ASSIGNMENT> An exact transcription of the lines below, from the first through the one containing "Nb7As2S14 (P21), relaxed", is the only output wanted.

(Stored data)

Relaxed crystal structures

Ag2Nb3AsS6 (Amm2), relaxed in r2SCAN:
{"group": "Amm2", "cell": {"a": 8.105, "b": 9.905, "c": 5.756}, "sites": [["Ag", "4d", 0, 0.1727, 0], ["Nb", "2b", 0.5, 0, 0.05], ["Nb", "4e", 0.5, 0.1669, 0.5572], ["As", "2a", 0, 0, 0.3669], ["S", "4c", 0.3104, 0, 0.383], ["S", "8f", 0.3054, 0.1675, 0.8904]]}

Ag2Nb3S6 (Cmc21), relaxed in r2SCAN:
{"group": "Cmc2_1", "cell": {"a": 10.162, "b": 5.867, "c": 14.422}, "sites": [["Nb", "4a", 0, 0.3368, 0.25], ["Nb", "8b", 0.3356, 0.3307, 0.2515], ["S", "4a", 0, 0.6585, 0.3599], ["S", "8b", 0.3371, 0.6698, 0.3572], ["S", "4a", 0, 0.6681, 0.1437], ["S", "8b", 0.3325, 0.6653, 0.1454], ["Ag", "8b", 0.3294, 0.3345, 0.4787]]}

Nb3AsS6 (P63/mcm), relaxed in r2SCAN:
{"group": "P6_3/mcm", "cell": {"a": 5.799, "c": 13.031}, "sites": [["Nb", "2a", 0, 0, 0.25], ["Nb", "4c", "1/3", "2/3", 0.25], ["As", "2b", 0, 0, 0], ["S", "12k", 0.3363, 0, 0.1293]]}

AgNb3S6 (P63/mcm), relaxed in r2SCAN:
{"group": "P6_3/mcm", "cell": {"a": 5.852, "c": 13.394}, "sites": [["Nb", "2a", 0, 0, 0.25], ["Nb", "4c", "1/3", "2/3", 0.25], ["Ag", "2b", 0, 0, 0], ["S", "12k", 0.3383, 0, 0.135]]}

Nb3AsS6 (P6322), relaxed in r2SCAN:
{"group": "P6_322", "cell": {"a": 5.808, "c": 13.017}, "sites": [["Nb", "2a", 0, 0, 0], ["Nb", "4f", "1/3", "2/3", 0.9981], ["As", "2c", "1/3", "2/3", 0.25], ["S", "12i", 0.3318, 0.0002, 0.1204]]}

Nb7As2S14 (P21), relaxed in r2SCAN:
{"group": "P2_1", "cell": {"a": 5.825, "b": 13.053, "c": 12.108, "beta": 103.95}, "sites": [["Nb", "2a", -0.0025, 0.2499, -0.0012], ["Nb", "2a", 0.5799, 0.2511, 0.1406], ["Nb", "2a", 0.1358, 0.2502, 0.2838], ["Nb", "2a", 0.7175, 0.2493, 0.4285], ["Nb", "2a", 0.2858, 0.2529, 0.5705], ["Nb", "2a", 0.864, 0.25, 0.7145], ["Nb", "2a", 0.4421, 0.2475, 0.8553], ["As", "2a", 0.5661, 0.0173, 0.139], ["As", "2a", 0.2907, 0.9795, 0.5755], ["S", "2a", 0.3318, 0.1303, -0.0044], ["S", "2a", 0.9117, 0.1281, 0.1416], ["S", "2a", 0.4741, 0.1317, 0.2866], ["S", "2a", 0.0498, 0.1316, 0.4288], ["S", "2a", 0.6205, 0.1328, 0.5716], ["S", "2a", 0.1947, 0.1314, 0.712], ["S", "2a", 0.7706, 0.1301, 0.8554], ["S", "2a", 0.3373, 0.3669, -0.0025], ["S", "2a", 0.9072, 0.3694, 0.1406], ["S", "2a", 0.4702, 0.369, 0.2808], ["S", "2a", 0.0523, 0.3717, 0.4256], ["S", "2a", 0.6214, 0.3703, 0.5746], ["S", "2a", 0.1967, 0.3691, 0.7154], ["S", "2a", 0.7678, 0.37, 0.8573]]}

TASK ANSWER>
Relaxed crystal structures

Ag2Nb3AsS6 (Amm2), relaxed in r2SCAN:
{"group": "Amm2", "cell": {"a": 8.105, "b": 9.905, "c": 5.756}, "sites": [["Ag", "4d", 0, 0.1727, 0], ["Nb", "2b", 0.5, 0, 0.05], ["Nb", "4e", 0.5, 0.1669, 0.5572], ["As", "2a", 0, 0, 0.3669], ["S", "4c", 0.3104, 0, 0.383], ["S", "8f", 0.3054, 0.1675, 0.8904]]}

Ag2Nb3S6 (Cmc21), relaxed in r2SCAN:
{"group": "Cmc2_1", "cell": {"a": 10.162, "b": 5.867, "c": 14.422}, "sites": [["Nb", "4a", 0, 0.3368, 0.25], ["Nb", "8b", 0.3356, 0.3307, 0.2515], ["S", "4a", 0, 0.6585, 0.3599], ["S", "8b", 0.3371, 0.6698, 0.3572], ["S", "4a", 0, 0.6681, 0.1437], ["S", "8b", 0.3325, 0.6653, 0.1454], ["Ag", "8b", 0.3294, 0.3345, 0.4787]]}

Nb3AsS6 (P63/mcm), relaxed in r2SCAN:
{"group": "P6_3/mcm", "cell": {"a": 5.799, "c": 13.031}, "sites": [["Nb", "2a", 0, 0, 0.25], ["Nb", "4c", "1/3", "2/3", 0.25], ["As", "2b", 0, 0, 0], ["S", "12k", 0.3363, 0, 0.1293]]}

AgNb3S6 (P63/mcm), relaxed in r2SCAN:
{"group": "P6_3/mcm", "cell": {"a": 5.852, "c": 13.394}, "sites": [["Nb", "2a", 0, 0, 0.25], ["Nb", "4c", "1/3", "2/3", 0.25], ["Ag", "2b", 0, 0, 0], ["S", "12k", 0.3383, 0, 0.135]]}

Nb3AsS6 (P6322), relaxed in r2SCAN:
{"group": "P6_322", "cell": {"a": 5.808, "c": 13.017}, "sites": [["Nb", "2a", 0, 0, 0], ["Nb", "4f", "1/3", "2/3", 0.9981], ["As", "2c", "1/3", "2/3", 0.25], ["S", "12i", 0.3318, 0.0002, 0.1204]]}

Nb7As2S14 (P21), relaxed in r2SCAN:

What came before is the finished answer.